## WORK INSTRUCTIONS
Starting at the top of the entries, restate word for word each line up to and including the one with "CCSD(T)//PBE0-D3(BJ) run on".

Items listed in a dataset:
transition-state theory on PBEsol run on single Cu adatom on C-covered Rh(111) (θ_C = 0.25 ML) (remark: not checked against measurements; the added element's arrangement is assumed) finished: rate constant k_hop(25 °C) per path, easiest direction = 100000 s⁻¹, rate constant k_hop(100 °C) per path, easiest direction = 3.2e+06 s⁻¹, rate constant k_hop(250 °C) per path, easiest direction = 1.7e+08 s⁻¹, rate constant k_hop(400 °C) per path, easiest direction = 1.5e+09 s⁻¹
CCSD(T)//PBE0-D3(BJ) run on gas-phase reaction TeI2 + H2O → TeI(OH) + HI (remark: not checked against measurements) finished: reaction enthalpy at 298 K = 96.5 kJ mol⁻¹
transition-state theory on RPBE//r2SCAN+rVV10 run on hydrogen-terminated Si(001)-2×1 surface with SB steps in the non-rebonded configuration, reaction SiHCl3(g) + H* → SiHCl2* + HCl(g) (exchange with a surface group; the two bonds swap partners) at a surface Si atom at a step's edge, A = 4.73 nm² per surface cell (remark: not checked against measurements) finished: decadic logarithm of the rate per available site in 1/s, from the gas phase over the barrier, at 1 Torr and 400 °C = -21.1, decadic logarithm of the rate per available site in 1/s, from the gas phase over the barrier, at 1 Torr and 600 °C = -15.8, decadic logarithm of the rate per available site in 1/s, from the gas phase over the barrier, at 1 Torr and 800 °C = -12.4, decadic logarithm of the rate per available site in 1/s, from the gas phase over the barrier, at 1 Torr and 1000 °C = -10.0
optB88-vdW//rev-vdW-DF2 run on COH(ads) → OH(ads) + C(ads) on mixed-terminated (Al/Rh) RhAl(110) (remark: not checked against measurements) finished: ΔE_r (each adsorbed species calculated separately) = 0.11 eV
rev-vdW-DF2 run on Zn-doped Cu(110) (one substitutional dopant, site 2.5 Å below the surface) (remark: this method missed its lab check on pure metals) finished: energy to replace one copper atom with zinc using the elemental solids as reservoirs = -0.24 eV, solute segregation energy (zero at the corresponding site 3.7 Å deep, negative where this site is more stable) = -0.03 eV
r2SCAN+rVV10 run on HF adsorbed on AlN(10-10) carrying a single NH2 on every top-layer Al and a single H on every top-layer N, coverage 1.08 per nm², reacted: split into F (unbound) and H (on N), 1 F-H bond opened finished: nonlocal dispersion contribution to the adsorption energy = -0.09 eV
LAK ΔSCF on r2SCAN geometries run on a-Ta2O5 between two TiN(001) contacts (5.2 extra O/nm²), O atom (bonded to 2 Ta at 1.83 to 2.02 Å with an angle of 139°; 4.0 Å into the amorphous Ta2O5 from the electrode's outer plane) in a stack (remark: atoms' shifts narrowly missed their lab check; one small model of the interface; the shift's zero is unsure by a few tenths of an eV) finished: O 1s XPS chemical shift referenced to the average binding energy of amorphous Ta2O5 sites 3 to 5.5 Å from the metal = 0.36 eV
r2SCAN-D4//ωB97X-D3(BJ) run on gas-phase reaction e + Si3Cl8 → SiCl3SiClSiCl3⁺ + Cl + 2e with rearrangement of the fragment ion, parent molecule: octachlorotrisilane (remark: not checked against measurements) finished: minimum energy thermochemically required for the reaction at 0 K = 11.91 eV
r2SCAN-D4//ωB97X-D3(BJ) run on loss of O⁻ from NiO(OH) on gas-phase electron attachment to leave neutral Ni(OH) (remark: not checked against measurements) finished: minimum energy thermochemically required for the reaction at 0 K = 2.92 eV
rev-vdW-DF2 run on free-standing 1T-HfSe2 monolayer with Te at the Se site (remark: not checked against measurements) finished: E_f^0 referenced to solid tellurium and solid selenium = 0.84 eV
harmonic transition-state theory on RPBE//rev-vdW-DF2 run on surface reaction Ti(CH3)Cl3* + SiCl3* ⟶ Ti(CH3)Cl2* + SiCl4* on the Si-terminated C54-TiSi2(111) slab (remark: only an estimate, as no saddle converged) finished: log₁₀(k_1/s⁻¹), forward step, per site with θ = 1 for each adsorbed reactant, T = 200 °C = -6.4, log₁₀(k_1/s⁻¹), forward step, per site with θ = 1 for each adsorbed reactant, T = 300 °C = -3.1, log₁₀(k_1/s⁻¹), forward step, per site with θ = 1 for each adsorbed reactant, T = 400 °C = -0.8
r2SCAN+rVV10//rev-vdW-DF2 run on HCl_ad on the mixed Co–Si termination of CoSi(100) already covered by Si adatoms at an areal density of 16.2 nm⁻², in-plane cell area 1.17 nm² (remark: the same calculation in rev-vdW-DF2 missed its lab check on clean surfaces; the surface itself rearranges; the layer rearranges into a lower form than its reference; the layer is metastable; the slab's lower magnetic state isn't used) finished: adsorption energy (negative values indicate binding) = -0.78 eV
ωB97M-V//ωB97X-D3(BJ) run on gaseous SiHCl3, name: trichlorosilane (TCS) finished: Cl 3p character of the vertically ionized orbital = 100 %, hole-orbital RMS radius (vertical ionisation) = 2.2 Å
DFT-PBEsol run on a 3-atom Au cluster on Ru(0001), with a quarter layer of O in hcp hollows (2×2), lowest form found, unreacted with the surface (remark: the same calculation in r2SCAN+rVV10 missed its lab check) finished: island binding energy per atom with respect to well-separated adatoms (> 0 if bound) = 0.15 eV, energy to remove one atom from the cluster as an isolated adatom = 0.27 eV, energy per atom relative to the bulk metal = 0.45 eV, cluster binding energy per atom with respect to atoms in vacuum (> 0 if bound) = 3.28 eV
hybrid DFT (HSE06) run on single F-for-O substitution in an amorphous oxide with cation composition In:Ga:Zn = 1:3:6, O site originally coordinated by two Ga (1.82, 1.83 Å) and one Zn (1.98 Å), Fermi level at the CBM, referenced to ½F2 and ½O2 (remark: a learned potential made the glass; not checked against measurements; one site in one model) finished: formation energy at charge +1 = 0.07 eV
r2SCAN+rVV10 run on polar orthorhombic Hf0.5Zr0.5O2 doped with 6.25% Al (cation-site basis) with both compensating (1.56%) and uncompensated (3.12%) vacancies on the O sites, fully relaxed, one Hf15Zr15Al2O61 SQS, uniform switching through the tetragonal P4_2/nmc structure finished: mean anion displacement relative to the cations = 0.521 Å, path-averaged Z* per anion = -2.11 e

When NaLiGeTeO6 in R3 is calculated with PBEsol+D3(BJ) (remark: doubtful), the direction-averaged hole mass mh (harmonic mean) is 4.681 m0. We ran PBEsol+D3 on Na₂ZnSnO₄ in C2/m (remark: doubtful) and found that its direction-averaged hole mass mh (harmonic mean) is 1.837 m0. We ran PBEsol on NaAgP4Bi2Se12 in P1 (remark: doubtful) and found that its direction-averaged hole mass mh (harmonic mean) is 2.923 m0. When Sc3AlGa2N6 in C2/m is calculated with RPBE, the direction-averaged hole mass mh (harmonic mean) is 0.273 m0. We ran PBEsol on BaSrPbHfO₆ in F-43m (remark: doubtful) and found that its direction-averaged hole mass mh (harmonic mean) is 1.213 m0. We ran PBE on In4Al3GaO12 in R3 (remark: doubtful) and found that its direction-averaged hole mass mh (harmonic mean) is 2.165 m0. When Li2Ag2SO in Immm is calculated with r2SCAN, the direction-averaged hole mass mh (harmonic mean) is 0.875 m0, the Hill-averaged shear modulus GH is 8.38 GPa, the Young's modulus E in the Hill approximation is 23.85 GPa, the maximum phonon frequency at Γ (simulation cell) is 572.5 1/cm, the energy relative to the composition-weighted average of LiAgO and LiAgS in their I4/mmm forms is 17.93 meV per atom and the Poisson's ratio (Voigt–Reuss–Hill average) is 0.422. When a sheet of In₃AlGa₂Se₄Te₂ is calculated with r2SCAN+rVV10, the direction-averaged hole mass mh (harmonic mean) is 0.274 m0 and the ΔE_mix vs. isostructural 2D In₃Ga₃Se₄Te₂ and 2D In₃Al₃Se₄Te₂ is -3.316 meV per atom. We ran PBEsol on CsSrBr₂Cl in Pm and found that its direction-averaged hole mass mh (harmonic mean) is 1.773 m0, its Hill-averaged shear modulus GH is 6.56 GPa, its Young's modulus E in the Hill approximation is 17.47 GPa, its maximum phonon frequency at Γ (simulation cell) is 239.7 1/cm, its Poisson's ratio (Voigt–Reuss–Hill average) is 0.332 and its longitudinal sound velocity vl (polycrystalline) is 2.727 km/s. When ZrSiC₂ in R3m is calculated with revPBE, the direction-averaged hole mass mh (harmonic mean) is 0.787 m0. When Rb₂Sn₄Cl₅Br₅ in Cm is calculated with PBEsol (remark: doubtful), the direction-averaged hole mass mh (harmonic mean) is 1.950 m0. When MgP2O6 in C2/m is calculated with PBEsol+U, the direction-averaged hole mass mh (harmonic mean) is 1.950 m0.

## RESPONSE AREA
transition-state theory on PBEsol run on single Cu adatom on C-covered Rh(111) (θ_C = 0.25 ML) (remark: not checked against measurements; the added element's arrangement is assumed) finished: rate constant k_hop(25 °C) per path, easiest direction = 100000 s⁻¹, rate constant k_hop(100 °C) per path, easiest direction = 3.2e+06 s⁻¹, rate constant k_hop(250 °C) per path, easiest direction = 1.7e+08 s⁻¹, rate constant k_hop(400 °C) per path, easiest direction = 1.5e+09 s⁻¹
CCSD(T)//PBE0-D3(BJ) run on gas-phase reaction TeI2 + H2O → TeI(OH) + HI (remark: not checked against measurements) finished: reaction enthalpy at 298 K = 96.5 kJ mol⁻¹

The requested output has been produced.